**Exercise brief**:
The response should be a precise copy of every entry.

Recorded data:
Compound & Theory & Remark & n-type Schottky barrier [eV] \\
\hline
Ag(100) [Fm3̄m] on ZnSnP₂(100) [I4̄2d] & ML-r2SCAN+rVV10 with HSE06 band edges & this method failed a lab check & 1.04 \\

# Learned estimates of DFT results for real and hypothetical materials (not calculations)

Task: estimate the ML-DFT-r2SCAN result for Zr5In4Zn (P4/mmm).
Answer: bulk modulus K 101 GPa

**Written response**:
Compound & Theory & Remark & n-type Schottky barrier [eV] \\
\hline
Ag(100) [Fm3̄m] on ZnSnP₂(100) [I4̄2d] & ML-r2SCAN+rVV10 with HSE06 band edges & this method failed a lab check & 1.04 \\

# Learned estimates of DFT results for real and hypothetical materials (not calculations)

Task: estimate the ML-DFT-r2SCAN result for Zr5In4Zn (P4/mmm).
Answer: bulk modulus K 101 GPa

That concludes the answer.